* [WHAT YOU NEED TO DO]: One part of the entries below is wanted: the lines from the one containing "PdCaBaO3; C2/m, no." through the one containing "Ag2ReBr4F2; C2/m; ML-r2SCAN+rVV10;". Write those out exactly and nothing else.

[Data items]

┄┄┄┄┄┄┄┄┄┄

Crystal; Symmetry; Method; Result
Cd2LiNaBr6; R3, no. 146; ML-r2SCAN+rVV10; hole mass 2.85 m_e
VCuRb2O4; Cmmm, no. 65; ML-r2SCAN; hole mass 5.6 m_e
Cu3LaTe3; P21, no. 4; ML-r2SCAN+rVV10; hole mass 0.48 m_e
silicon tetrafluoride (SiF4); Fdd2, no. 43; ML-r2SCAN; hole mass 14.8 m_e
Sr2YO6H6; P21/c, no. 14; ML-r2SCAN+U; hole mass 7.1 m_e
NbCa2N3; C2/c, no. 15; ML-r2SCAN; hole mass 0.85 m_e
AgErTeS; P21/c, no. 14; ML-r2SCAN; hole mass 0.48 m_e
C5H4BrNO; Pna21, no. 33; ML-r2SCAN+rVV10; hole mass 5.6 m_e
thulium oxyselenide (Tm2O2Se); P-3m1, no. 164; ML-r2SCAN; hole mass 0.76 m_e
PaBaLiSe4; I4mm, no. 107; ML-r2SCAN+rVV10; hole mass 0.74 m_e
Tl5Li5IClO8; P-31c, no. 163; ML-r2SCAN+rVV10; hole mass 1.78 m_e
InNa7Cl8; P4/mmm, no. 123; ML-r2SCAN+rVV10; hole mass 0.88 m_e
Nb10Sr3Ra2O30; P1, no. 1; ML-r2SCAN; hole mass 4.2 m_e
AlB2N3; Fm-3m, no. 225; ML-r2SCAN; hole mass 0.75 m_e
TiCoTlS3; P21/m, no. 11; ML-r2SCAN; hole mass 3.7 m_e
Sr2InNbO6; P21/c; ML-r2SCAN; hole mass 3.6 m_e
Cr2Si7O17; P21, no. 4; ML-r2SCAN+U; hole mass 27.8 m_e
Al4NiCaO8; I4/mmm, no. 139; ML-r2SCAN+U; hole mass 2.83 m_e
P5H10C2N5O2; C2/c, no. 15; ML-r2SCAN+rVV10; hole mass 4.1 m_e
C8H4Cl16O2; P21/c, no. 14; ML-r2SCAN+rVV10; hole mass 8.7 m_e
NaLiCO3; P1; ML-r2SCAN; hole mass 8.0 m_e
PdCaBaO3; C2/m, no. 12; ML-r2SCAN; hole mass 2.27 m_e
GaMgGeN3; P21, no. 4; an ML model of a calculation of effective masses (r2SCAN on HSE06's structure, without spin-orbit coupling); mean hole mass 1.72 mₑ
PbB2O3F2; P31m; ML-r2SCAN; hole mass 2.14 m_e
Cs3Li2ZnAg5As4; R3m; ML-r2SCAN+rVV10; hole mass 0.51 m_e
TlIn3(LaO3)4; R-3c; ML-r2SCAN+rVV10, averaged at 300 K; mean hole mass 1.58 mₑ
CdCa2Sb2; P21/c, no. 14; ML-r2SCAN+rVV10; hole mass 0.38 m_e
HgH2F14Sb2; P4mm, no. 99; ML-r2SCAN+rVV10; hole mass 7.2 m_e
Ra3Nb4O13; C2/c; ML-r2SCAN; hole mass 10.4 m_e
Ag2ReBr4F2; C2/m; ML-r2SCAN+rVV10; hole mass 2.13 m_e
Cs3RbMg3Br10; I4/mmm; ML-r2SCAN+rVV10; hole mass 2.70 m_e
Pu2AcTl3S6; C2/m, no. 12; ML-r2SCAN+rVV10; hole mass 5.3 m_e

┄┄┄┄┄┄┄┄┄┄

* [RESPONSE]:
PdCaBaO3; C2/m, no. 12; ML-r2SCAN; hole mass 2.27 m_e
GaMgGeN3; P21, no. 4; an ML model of a calculation of effective masses (r2SCAN on HSE06's structure, without spin-orbit coupling); mean hole mass 1.72 mₑ
PbB2O3F2; P31m; ML-r2SCAN; hole mass 2.14 m_e
Cs3Li2ZnAg5As4; R3m; ML-r2SCAN+rVV10; hole mass 0.51 m_e
TlIn3(LaO3)4; R-3c; ML-r2SCAN+rVV10, averaged at 300 K; mean hole mass 1.58 mₑ
CdCa2Sb2; P21/c, no. 14; ML-r2SCAN+rVV10; hole mass 0.38 m_e
HgH2F14Sb2; P4mm, no. 99; ML-r2SCAN+rVV10; hole mass 7.2 m_e
Ra3Nb4O13; C2/c; ML-r2SCAN; hole mass 10.4 m_e
Ag2ReBr4F2; C2/m; ML-r2SCAN+rVV10; hole mass 2.13 m_e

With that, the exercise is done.